Return every line of the data that contains the string "deposited".

◆ ◆ ◆ ◆

ML estimates for materials that may not exist (not simulated directly):

We ran ML-r2SCAN on the F₄LiRb(010) surface [C2/c, no. 15] and found that its ionization potential (IP) is 7.99 eV.

When Ba₂N₆Ta₂Th [I4/mmm, no. 139] is calculated with ML-DD-r2SCANH with spin-orbit coupling, the estimated band gap is 1.32 eV.

We ran ML-r2SCAN+rVV10 on a learned potential's paths on Ag vacancy diffusion in AgCu₇In₈S₁₆ [I4̄, no. 82] (ion charge: 1, path: the easiest) and found that its activation energy for migration is 1.25 eV.

We ran ML-r2SCAN+rVV10 on the La₂SeY(102) surface [P4/nmm, no. 129] and found that its electron work function is 3.03 eV.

According to ML-r2SCAN, PtSr2O4 (Pbam) has an average longitudinal optical (LO) phonon energy of 49 meV.

At the ML-r²SCAN+rVV10 and r²SCAN level, Sr5P2O2 (Ima2) shows an average longitudinal optical (LO) phonon energy of 35 meV.

At the ML-r2SCAN level, V2BeAg2BaO8 (P-3) shows an average longitudinal optical (LO) phonon energy of 42 meV.

According to ML-r2SCAN, cubic zirconium oxide sulfide has an average longitudinal optical (LO) phonon energy of 59 meV.

At the ML-r2SCAN level, Ti3Zn2O8 (P6_3mc) shows an average longitudinal optical (LO) phonon energy of 75 meV.

At the ML-r²SCAN+rVV10 and r²SCAN level, Na4Zn4Ga4Se9S3 (Cm) shows an average longitudinal optical (LO) phonon energy of 27 meV.

At the ML-r2SCAN level, BaAmO3 (C2/c) shows an average longitudinal optical (LO) phonon energy of 46 meV.

According to ML-r2SCAN, MgBaLiNaP2 (Pmc2_1) has an average longitudinal optical (LO) phonon energy of 33 meV.

According to ML-r2SCAN, GaScS2 (P6_3/mmc) has an average longitudinal optical (LO) phonon energy of 31 meV.

According to ML-r2SCAN, Cu2MnO4 (I41/a) has an average longitudinal optical (LO) phonon energy of 51 meV.

According to ML-r2SCAN, niobium oxide phosphate (Cc) has an average longitudinal optical (LO) phonon energy of 89 meV.

According to ML-r2SCAN, Bi2S2Se (I4/mmm) has an average longitudinal optical (LO) phonon energy of 23 meV.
At the ML-r2SCAN+rVV10 with HSE06 band edges level, a film of β-BaCu4S3(011) on rhombohedral AlF3(10-14), coincidence cell 2 shows an Ev(BaCu4S3) - Ev(AlF3) of 6.77 eV.
According to ML-r2SCAN+rVV10 with HSE06 band edges, P4mm BaTiO3(110) on P42/mnm MgTa2O6(100) has an Ev(BaTiO3) - Ev(MgTa2O6) of 0.25 eV.
At the ML-r2SCAN+rVV10 with HSE06 band edges level, Fm-3m LiF(100) on Pa-3 ZnSe2(100) shows an Ev(LiF) - Ev(ZnSe2) of -4.21 eV.
According to ML-r2SCAN+rVV10 with HSE06 band edges, P-31m CdAs2O6(10-10) on Fm-3m BaF2(111) has an Ev(CdAs2O6) - Ev(BaF2) of 0.38 eV.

HfTeS (No. 121); ML-r2SCAN+rVV10; frequency of the uppermost LO branch as q → 0 342 cm⁻¹
CuInON (Pca21); ML-DFT (r2SCAN); frequency of the uppermost LO branch as q → 0 676 cm⁻¹
BiMgO₅As (No. 2); ML-DFT (r2SCAN); frequency of the uppermost LO branch as q → 0 904 cm⁻¹
β-indium iodate; ML-r2SCAN+rVV10; frequency of the uppermost LO branch as q → 0 842 cm⁻¹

GdThTe6 [Pm] by ML-HSE06 => estimated bandgap 0.0 eV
Rb2AgSbS4 (P21/c, #14) / ML-r2SCAN+rVV10 / B_0: 21.9 GPa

Machine-learning estimates for possibly hypothetical materials (not simulated directly):

According to ML-r2SCAN meta-GGA, lanthanum in platinum at 600 K has a Gibbs energy of GB segregation of -1.40 eV. According to ML-r2SCAN meta-GGA, ruthenium in nickel at 450 K has a Gibbs energy of GB segregation of -0.23 eV. According to ML-r2SCAN meta-GGA, Au in Cu at 700 K has a Gibbs energy of GB segregation of -0.32 eV. According to ML-r2SCAN meta-GGA, chlorine in aluminum at 700 K has a Gibbs energy of GB segregation of -1.40 eV. At the ML-r2SCAN meta-GGA level, tin in rhodium at 500 K shows a Gibbs energy of GB segregation of -0.55 eV. At the ML-r2SCAN meta-GGA level, Li in Pt at 600 K shows a Gibbs energy of GB segregation of 0.02 eV. At the ML-r2SCAN meta-GGA level, I solute in hcp Co at 400 K shows a Gibbs energy of GB segregation of -1.18 eV. At the ML-r2SCAN meta-GGA level, Rh solute in hcp Co at 450 K shows a Gibbs energy of GB segregation of -0.19 eV. According to ML-r2SCAN meta-GGA, antimony in molybdenum at 800 K has a Gibbs energy of GB segregation of -1.09 eV. At the ML-r2SCAN meta-GGA level, bismuth in tantalum at 800 K shows a Gibbs energy of GB segregation of -0.70 eV. At the ML-r2SCAN meta-GGA level, ruthenium in titanium at 900 K shows a Gibbs energy of GB segregation of -0.53 eV. According to ML-r2SCAN meta-GGA, potassium in silver at 800 K has a Gibbs energy of GB segregation of -0.79 eV.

formula & symmetry & functional & predicted band gap [eV] \\
\hline
tetragonal Rb$_{2}$CuCl$_{4}$ (rubidium tetrachlorocuprate) & P$\bar{4}$n2, no. 118 & ML-hybrid DFT (HSE06) & 2.82 \\
triclinic InCrSbF$_{6}$ & P1, no. 1 & ML-hybrid DFT (HSE06) & 3.32 \\
orthorhombic LaGd$_{2}$YSi$_{2}$ (lanthanum gadolinium yttrium silicide) & Pmmn, no. 59 & ML-hybrid DFT (HSE06) & 0.00 \\
orthorhombic Ce$_{3}$ZrO$_{7}$ (cerium zirconium oxide) & Cmcm, no. 63 & ML-hybrid DFT (HSE06) & 0.00 \\
triclinic Sr$_{2}$La$_{3}$CdIn$_{3}$Ge$_{3}$O$_{18}$ & P1, no. 1 & an ML model of an optimally tuned hybrid with spin-orbit coupling & 4.72 \\
Fe2AsO5 & C2/c & ML-hybrid DFT (HSE06) & 1.28 \\
monoclinic Cd$_{7}$Fe$_{2}$(OH)Se$_{2}$S$_{6}$Cl & P2$_{1}$/m, no. 11 & ML-HSE06+D3 & 2.19 \\
monoclinic C$_{12}$H$_{14}$S$_{4}$O$_{4}$Zn & C2/c, no. 15 & ML-hybrid DFT (HSE06) & 3.82 \\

Neural-network predictions for known or invented materials:

When crystalline HfW on top of ZrO2 is calculated with ML-r2SCAN meta-GGA (remark: a learned potential made the glass), the unrelaxed work of adhesion is 4.3 J m-2.

When the (081) surface of Ca2Ni2In in Cmmm is calculated with ML-r2SCAN meta-GGA, the E_vac − E_F is 3.2 eV.

When Ti2Co2GeTe in I-42d, No. 122 is calculated with ML-r²SCAN+rVV10 (remark: without LO-TO splitting), the maximum zone-center phonon frequency (no LO-TO splitting) is 312 cm^-1.

We ran ML-r²SCAN+U on RaWO4 in P21/c, No. 14 and found that its bulk modulus B_0 is 70 GPa.

When Y2Ru2O7 pyrochlore is calculated with ML-r2SCAN meta-GGA, the electron band mass is 1.3 m_e.

When amorphous SiTaOxNy (Si:Ta = 73:27, O:N = 87:13) is calculated with ML-HSE06 hybrid DFT (remark: a learned potential made the glass), the estimated energy gap including band tails is 3.8 eV.

When Zn8InPtS in C2/m is calculated with ML-r2SCAN meta-GGA, the ω_p is 5.0 eV.

We ran ML-r2SCAN meta-GGA on Sr4HfN4 in P-1, No. 2 (remark: without LO-TO splitting) and found that its maximum zone-center phonon frequency (no LO-TO splitting) is 669 cm^-1.

We ran ML-r²SCAN+rVV10 with HSE06 band edges on P41212 SiO2(100) on Fm-3m CaTe(100) and found that its ΔE_v (SiO2 relative to CaTe) is -3.8 eV.

We ran ML-r²SCAN+rVV10 on KLi2AlCl6 in R3, No. 146 and found that its valence-band hole effective mass is 7 m_e.

When P4/mmm NbIr(101) on R-3m YOF(0001) is calculated with ML-r²SCAN+rVV10 with HSE06 band edges (remark: this method failed a lab check), the barrier height Φ_Bn is 2.3 eV.

We ran ML-r²SCAN+rVV10 on amorphous Ge19Te55P26 (remark: a learned potential made the glass) and found that its mass density is 4.9 g/cm^3.

When the Cd2SeTe(110)–Ta3B4 interface is calculated with ML-r²SCAN with HSE06 band edges (remark: this method failed a lab check), the barrier height Φ_Bn is -0.3 eV.

When a Nb(110) coating on Sr-terminated SrSnO3(010) (orthorhombic perovskite type) is calculated with ML-r²SCAN+rVV10 with HSE06 band edges, the barrier height Φ_Bn is -0.2 eV.

We ran ML-HSE06 + SOC on InP/In0.125Al0.3125Ga0.5625As0.5625Sb0.4375 on a (001) InP substrate (remark: this method failed a lab check) and found that its ΔE_c (In0.125Al0.3125Ga0.5625As0.5625Sb0.4375 relative to InP) is 0.4 eV.

When bilayer RhSeCl is calculated with ML-r²SCAN+rVV10 (remark: this method failed a lab check), the interfacial work of separation is 0.28 J m-2.

We ran ML-HSE06 hybrid DFT on K2Rb2P2S6 in C2/m and found that its estimated VBM–CBM gap is 3.7 eV.

We ran ML-r²SCAN+rVV10 on ordered Cs0.875Na0.125Pb in Pa-3, No. 205 and found that its valence-band hole effective mass is 1.7 m_e.

When amorphous Si0.65Zr0.17Zn0.18O1.82 is calculated with ML-r²SCAN with HSE06's shift (remark: a learned potential made the glass; this method failed a lab check), the estimated band gap energy by the Tauc method is 5.8 eV.

We ran ML-r²SCAN with HSE06's shift on amorphous Si8Ge9Te75Se8 (remark: a learned potential made the glass; this method failed a lab check) and found that its estimated band gap energy by the Tauc method is 0.7 eV.

We ran ML-r²SCAN+rVV10 on amorphous Si44H24C20N12 at 2.041 g/cm³ (remark: a learned potential made the glass) and found that its formation energy E_f is -0.1 eV/atom.

We ran ML-r2SCAN meta-GGA on the (110) surface plane of ScVB4 in Pbam, No. 55 and found that its surface energy per unit area is 3.0 J m-2.

We ran an ML model of a dielectric-dependent hybrid + SOC on β-Al1.25Ga0.75O3/β-In0.25Ga1.75O3 on a (−201) β-Ga2O3 substrate (remark: this method failed a lab check) and found that its ΔE_v (β-Al1.25Ga0.75O3 relative to β-In0.25Ga1.75O3) is -0.4 eV.

We ran ML-r2SCAN meta-GGA on an amorphous SiO2/HfO2 gate stack with 75% Lu–25% Mg oxide dipole layer (remark: a learned potential made the glass; this method failed a lab check; the HfO2 is largely crystalline) and found that its threshold voltage shift ΔV_th is -0.26 V.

Predictions of a model fitted to DFT for possibly hypothetical materials.

We ran ML-r2SCAN on Ba3La3Al4Co8 (P-6m2) and found that its bulk modulus of elasticity is 48 GPa. When AcMn2PaO8 (I-4) is calculated with ML-r2SCAN+U, the bulk modulus of elasticity is 142 GPa. We ran ML-r2SCAN+U on P3MoO7 (Cmcm) and found that its bulk modulus of elasticity is 40 GPa. When As1 Mn2 Te1 (P1) is calculated with ML-r2SCAN, the bulk modulus of elasticity is 39 GPa. When Au3Zn2Al4 (C2/m) is calculated with ML-r2SCAN, the bulk modulus of elasticity is 109 GPa. We ran ML-r2SCAN on LuSc6Ge6 (Cmmm) and found that its bulk modulus of elasticity is 90 GPa. When As2 Ba6 Na2 O17 P2 (P-3m1) is calculated with ML-r2SCAN, the bulk modulus of elasticity is 73 GPa. We ran ML-r2SCAN on Ga1 Ni2 Ru1 Sc4 (R-3m) and found that its bulk modulus of elasticity is 115 GPa. When Mg2 O4 Zr1 (R-3m) is calculated with ML-r2SCAN, the bulk modulus of elasticity is 129 GPa. We ran ML-r2SCAN on CaSc3O (Pm-3m) and found that its bulk modulus of elasticity is 68 GPa. We ran ML-r2SCAN on Ca2 Ir1 Pt1 Si1 Sn1 (R-3m) and found that its bulk modulus of elasticity is 94 GPa. We ran ML-r2SCAN on Ag1 Ba1 Ti1 (Pnma) and found that its bulk modulus of elasticity is 34 GPa. We ran ML-r2SCAN on C1 La2 N5 Ta1 (Cmc2_1) and found that its bulk modulus of elasticity is 134 GPa. When C1 Mn2 P1 Y1 (Cmcm) is calculated with ML-r2SCAN, the bulk modulus of elasticity is 112 GPa. When Ca1 La1 Mg4 (Imm2) is calculated with ML-r2SCAN, the bulk modulus of elasticity is 32 GPa. We ran ML-r2SCAN on Mg1 Sn2 (P31m) and found that its bulk modulus of elasticity is 42 GPa.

ML-DFT-r2SCAN predicts that F5ORbTe (space group P1, triclinic) has an estimated dE_g/d ln V of -0.06 eV.

ML-DFT-r2SCAN gives O5SSc2Sr3 (space group P4/mmm, tetragonal) an estimated dE_g/d ln V of -6.19 eV.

- cubic Cu4SnZn [F-43m]: ML-r2SCAN meta-GGA spin-orbit-corrected cohesive energy E_coh 3.3 eV atom⁻¹
- BiSbN [P-4m2]: ML-r²SCAN+rVV10 spin-orbit-corrected cohesive energy E_coh 3.0 eV atom⁻¹
- tetragonal NbW2Ir [I-4m2]: ML-r2SCAN meta-GGA spin-orbit-corrected cohesive energy E_coh 7.2 eV atom⁻¹
- monoclinic Y2Au3As5 [C2/m]: ML-r2SCAN meta-GGA spin-orbit-corrected cohesive energy E_coh 4.0 eV atom⁻¹
- triclinic Li2SrCr2Se5 [P1]: ML-r²SCAN+rVV10 spin-orbit-corrected cohesive energy E_coh 3.8 eV atom⁻¹
- monoclinic La2Pt2Ge [C2/c]: ML-r2SCAN meta-GGA spin-orbit-corrected cohesive energy E_coh 5.5 eV atom⁻¹
- orthorhombic Y2Si5Sn2As2 [Ibam]: ML-r2SCAN meta-GGA spin-orbit-corrected cohesive energy E_coh 4.3 eV atom⁻¹
- tetragonal Ti2Pd3Au [P4mm]: ML-r2SCAN meta-GGA spin-orbit-corrected cohesive energy E_coh 4.9 eV atom⁻¹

ML-r2SCAN predicts that tetragonal CaCl₂F₈ in I422 has an effective mass of electrons of 2.1 m0.
ML-r2SCAN predicts that orthorhombic Sc₂SeO₂ in Immm has an effective mass of electrons of 0.8 m0.
ML-r2SCAN gives K19AmC2Se6O9 in Pnma an effective mass of electrons of 8 m0.
ML-r2SCAN+rVV10 gives triclinic C₄H₁₈N₂O₉P₂Mg in P1̄ an effective mass of electrons of 0.8 m0.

ML-r2SCAN+rVV10 predicts that monolayer WSe2 on a Pt(110) electrode has a unrelaxed work of separation of 1.38 J/m².
ML-r2SCAN+rVV10 with HSE06 band edges predicts that monoclinic MoO2(10-1) deposited on cubic ZnS(100) (remark: this method failed a lab check) has an electron barrier of 2.30 eV.
ML-r2SCAN meta-GGA gives a neutral Ge-site vacancy in NiCo8VMn2Ge4 [Pmm2] (Ge-rich chemical potentials) a formation energy of 2.01 eV.
ML-DD-RSH-CAM predicts that a Li interstitial defect in copper tungsten sulfide [I-42m] (remark: further charges may be stable) has a transition level above valence band (+1/0) of 2.16 eV.
ML-r2SCAN meta-GGA gives a neutral Cu-site vacancy in CuUSb2 [P63/m] (Cu-rich chemical potentials) a formation energy of 0.41 eV.
ML-r2SCAN+U+rVV10 predicts that Si2Ni6GeO15 [P-4m2] has a predicted band gap of 0.15 eV.
ML-HSE06 hybrid DFT gives ScSeS [P21/m] a predicted band gap of 0.74 eV.
ML-r2SCAN meta-GGA gives AcK2F5 [Cmcm] a static dielectric constant of 6.9.
ML-HSE06 hybrid DFT predicts that Cs6BSb3 [P21/m] has a predicted band gap of 1.33 eV.
ML-r2SCAN meta-GGA gives Hf at infinite dilution in elemental rhodium [P63/mmc] a heat of solution from its element of -2.61 eV.
ML-r2SCAN meta-GGA predicts that Tc4Ti3U [Pmmm] has a bulk modulus of 199 GPa.
ML-HSE06 with spin–orbit coupling gives the MgSe/In0.1875Al0.3125Ga0.5As0.375Sb0.625 heterojunction (substrate: InAs(001)) (remark: this method failed a lab check) an electron barrier from the first layer into the second of -0.34 eV.
ML-r2SCAN meta-GGA gives C14H18O3 [C2] an electron effective mass of 7.7 m_e.
ML-r2SCAN meta-GGA predicts that Sn in Ag at 700 K has a free energy of segregation to grain boundaries of -0.14 eV.
ML-r2SCAN+rVV10 predicts that SiO2(100) [P41212] deposited on tetragonal PbTiO3(100) (remark: this method failed a lab check) has a work of separation of 2.53 J/m².
ML-r2SCAN meta-GGA predicts that Au2VAg2 [I4/mmm] has a bulk modulus of 123 GPa.
ML-r2SCAN meta-GGA gives Ru8Al5Ta15Hf12 [Cmce] a predicted band gap of 0.00 eV.
ML-HSE06 with spin–orbit coupling predicts that the Al0.5625Ga0.4375As0.5Sb0.5/In0.375Ga0.625As0.5Sb0.5 heterojunction (substrate: InP(110)) (remark: this method failed a lab check) has an electron barrier from the first layer into the second of -0.60 eV.
ML-r2SCAN meta-GGA predicts that ZnCaOSe [P63mc] has a hole mass of 0.85 m_e.
ML-r2SCAN meta-GGA gives Rh3PdAl12Th8 [P63/mmc] a predicted band gap of 0.00 eV.
ML-r2SCAN meta-GGA predicts that the (112) surface of CaFeSiB3 [I4/mmm] has a work function of 3.82 eV.
an ML model of a dielectric-dependent hybrid with spin–orbit coupling gives β-Al0.25In0.5Ga1.25O3/β-Al0.25Ga1.75O3 on β-In0.25Ga1.75O3(−201) (remark: this method failed a lab check) an electron barrier from the first layer into the second of 0.10 eV.
ML-r2SCAN meta-GGA predicts that melt-quenched amorphous Sr0.63Ta0.25Si0.12O1.5 (remark: a learned potential made the glass) has a formation energy of -3.16 eV/atom.
ML-r2SCAN meta-GGA gives one indium and one potassium atom with their lattice sites swapped in potassium tetrafluoroindate [C2/c] (charge: 0) an energy to exchange two nearby atoms of 2.35 eV.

formula, space group, case, functional, result
Mg6AsPN2, P-1, -, ML-r2SCAN+rVV10, ΔE_f -0.9 eV atom⁻¹
Fe2Zn5Si, Pbam, (011)-oriented surface, ML-DFT-r2SCAN, specific surface energy 1.3 J m-2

Formula; Symmetry; Method; Estimated VBM–CBM gap [eV]
Pt2PdLa2; Immm, No. 71; ML-r²SCAN; 0.00
Pb2V2O7; P1; ML-r²SCAN; 2.76
Be6B2S; Immm, No. 71; ML-r²SCAN; 0.00
Ti3GaO6; Pna2_1, No. 33; ML-r2SCAN+U; 0.76
Be2B6O11; P1, No. 1; ML-TASK; 7.71
CrMgF8; P2_1, No. 4; ML-r2SCAN+rVV10; 1.13
AlGaBePdS4; I-4, No. 82; ML-r2SCAN+rVV10; 1.34
Pd5IrCu2Ga7Mn; P321, No. 150; ML-r²SCAN; 0.00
Predictions of a model fitted to DFT (not simulated directly)

crystal & space group & functional & result \\
\hline
Mg$_5$Zn$_2$NiO$_8$ & P4/mmm, tetragonal & ML-r2SCAN+U+rVV10 & predicted direct-gap volume deformation potential a$_V$ -3.01 eV \\
C9H13IO4 & Cc & ML-r2SCAN+rVV10 & cohesive energy 4.49 eV atom⁻¹ \\
Rb$_2$MnCdBr$_3$Cl$_3$ & Fm$\bar{3}$m, cubic & ML-r2SCAN+U+rVV10 & magnetization M 0.000 μ_B/atom \\
Na2ZnCr2Si2O12 & P-1 & ML-HSE06 & predicted smallest valence-to-conduction band separation at the same k-point 3.85 eV \\
Na$_4$LaInNi$_2$Cl$_{14}$ & P$\bar{1}$, triclinic & ML-r2SCAN+U shifted to the HSE06 gap & refractive index n (λ → ∞) 1.73 \\
SbPS$_3$ & Pnma, orthorhombic & ML-r2SCAN+rVV10 & predicted smallest valence-to-conduction band separation at the same k-point 1.43 eV \\
CoTa$_2$O$_7$ & I$\bar{4}$m2, tetragonal & ML-r²SCAN & L* 51.8 \\
Sr$_5$La$_2$Sc$_6$O$_{17}$ & P3m1, trigonal & ML-r²SCAN & effective LO phonon energy ħω_LO 64.3 meV \\
PbAlRuO$_6$ & P312, trigonal & ML-r²SCAN & Poisson's coefficient ν 0.286 \\
cubic strontium telluride (100)/perovskite SrBiO$_3$(010) junction & - & ML-r2SCAN+rVV10 with HSE06 band edges & barrier height for electrons going from the substrate to the film 1.62 eV \\
Cs$_3$Gd$_2$Br$_9$ & R$\bar{3}$c, rhombohedral & ML-HSE06 & α$_{el}$ 51.1 Å³ per formula unit \\
Pd$_3$AlTe$_4$ & P$\bar{4}$3m, cubic & ML-r²SCAN & interband part of Im ε(ω) at a photon energy of 1 eV 19.6 \\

◆ ◆ ◆ ◆

Response below:
ML-r2SCAN+rVV10 with HSE06 band edges predicts that monoclinic MoO2(10-1) deposited on cubic ZnS(100) (remark: this method failed a lab check) has an electron barrier of 2.30 eV.
ML-r2SCAN+rVV10 predicts that SiO2(100) [P41212] deposited on tetragonal PbTiO3(100) (remark: this method failed a lab check) has a work of separation of 2.53 J/m².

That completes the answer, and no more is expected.